(Directions) Your answer must be one number: the count of lines below that include "zone".

(Working data)
Calculated properties

At the RPBE level, Sr2HfSnO6 [Fm-3m] (remark: doubtful: it includes the strain energy of another functional's geometry) shows an E_f of -2.61 eV per atom.
According to PBE, In4SbAs3 [P3m1] ((0001) biaxial strain, ε = +1.6%) has an energy relative to the unstrained structure of 4.502 meV per atom and a mean biaxial stress (tension positive) of 1.400 GPa.
According to PBE, HfGeO4 [P-4m2] (remark: doubtful: the cell is unstable against strain in DFT) has an elastic tensor component C11 of 238.8 GPa, an elastic tensor component C12 of 259.6 GPa, an elastic tensor component C13 of 72.84 GPa, an elastic tensor component C33 of 179.1 GPa and an elastic tensor component C44 of -657.1 GPa.
At the LDA level, indium gallium aluminum sulfide (In2GaAlS6) [R3] shows a m_e* of 0.08 m₀.
According to WC, TlF [Fm-3m] has a theoretical band-gap energy of 2.14 eV.
At the LDA level, MnNiP [P-62m] (+1.6% biaxial strain in the (10-10) plane) shows a net magnetization of 0.79 μB/atom.
At the PBE level, Ga4N3As [Pmm2] (shear strain of +1.5% between the [010] and [100] directions) shows an average distance from each atom to its closest neighbor of 2.052 Å, a minimum first-shell coordination distance d_min of N of 1.977 Å and a maximum distance from N to its first-shell neighbors of 2.055 Å.
At the PBEsol level, tungsten oxide (WO3) [P4/nmm] (biaxially strained by -3% in the (001) plane, cell otherwise fixed) (remark: doubtful) shows a m_e* of 0.24 m₀. In experiments on unstrained WO3 (P21/c), the electron mass is 0.9 m_e (298 K, approximate value).
According to PBEsol, BaFCl [P4/nmm] has an ε_s of 8.9.
According to PBE, strontium manganese silicide (SrMnSi2) [I4/mmm] (at 2 GPa) has a volume change of -3.249 %.
According to PET-OMat-S (machine-learned potential), zirconium vanadium oxide (ZrV3O8) [C2/m] (uniaxial strain ∥ [010]: -2%) has a cell volume per atom of 10.9 Å^3/atom.
According to MACE-MPA-0 (machine-learned potential), rock salt TiN has a bulk modulus K of 242 GPa. Experiment gives it a bulk modulus of 292 GPa.
At the PBE level, hafnium vanadium tungsten nitride (HfVWN3) [P3m1] (at 4.5 GPa) (remark: doubtful: the cell's symmetry or starting geometry may have kept it from a lower structure) shows a cell parameter a of 3.040 Å, a unit cell dimension c of 7.576 Å, a ρ of 12.47 g/cm3, an average distance from each atom to its closest neighbor of 2.138 Å and an average of the 6 shortest interatomic distances from the W site of 2.178 Å.
According to GFN1-xTB (tight binding), In6N5P [P3m1] has an elastic tensor component C44 of 18.61 GPa, a Poisson's ratio (Hill) of 0.348, an empirical-model Hv of 3.607 GPa, a longitudinal wave velocity of the polycrystalline aggregate of 4.197 km/s, a transverse acoustic velocity v_T in polycrystalline form of 2.026 km/s and a θ_D from elastic constants of 255.1 K.
According to PBE, hafnium chromium nitride (HfCrN2) [P-3m1] has a theoretical band-gap energy of 0.00 eV.
At the PBEsol level, ScAlTe2H2 [Pmm2] (at 12 GPa) shows a maximum distance from H to its first-shell neighbors of 1.929 Å and a volume change of -15.37 %.
At the r²SCAN+rVV10 level, 1T-TaS2 [P-3m1] shows a lowest zone-center optical phonon frequency (negative if imaginary) of 223.8 1/cm.
According to PBE0@PBE, magnesium cadmium zinc oxide (Mg2Cd3Zn3O8) [P3m1] (uniaxial strain ∥ [0001]: +1.2%) has a theoretical band-gap energy of 2.38 eV.
At the PBEsol level, yttrium aluminum nitride (YAl2N3) [P3m1] shows a lowest zone-center optical phonon frequency (negative if imaginary) of 76.48 1/cm.
According to PET-OMat-S (machine-learned potential), Ni3Cu3Sn2 intermetallic [R-3m] has an E_f of -0.06 eV per atom.
At the r²SCAN+D3(BJ) level, AuSe2NbO7 [Cmcm] shows a ρ of 6.084 g/cm3, an average distance from each atom to its closest neighbor of 1.818 Å, a cell parameter a of 10.40 Å, a unit-cell parameter b of 8.062 Å, a unit cell dimension c of 7.289 Å and an average of the 4 shortest interatomic distances from the Au site of 2.400 Å.
At the PBEsol level, lithium scandium selenide (LiScSe2) [Imma] (remark: doubtful) shows an ε_s of 27.0.
At the rev-vdW-DF2 level, bismuth cobalt nickel oxide (Bi2CoNiO6) [P4mm] (uniaxial strain ∥ [001]: -2%) shows a near-Fermi-level density of states (DOS, window half-width ≈ 0.2 eV) of 0.471 states/eV per atom, a spin polarization P close to the Fermi level of -39.92 %, a maximum local spin moment of 0.753 Bohr magnetons, an energy relative to the unstrained structure of 1.385 meV per atom and a longitudinal stress in uniaxial tension (+) or compression (−) of -1.726 GPa.
At the PBE level, barium ruthenium oxide (BaRuO3) [Imma] (fixed SrRuO3 cell) shows an average distance from each atom to its closest neighbor of 2.138 Å and an average of the 5 shortest interatomic distances from the Ba site of 2.791 Å.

(Reply to the task) 2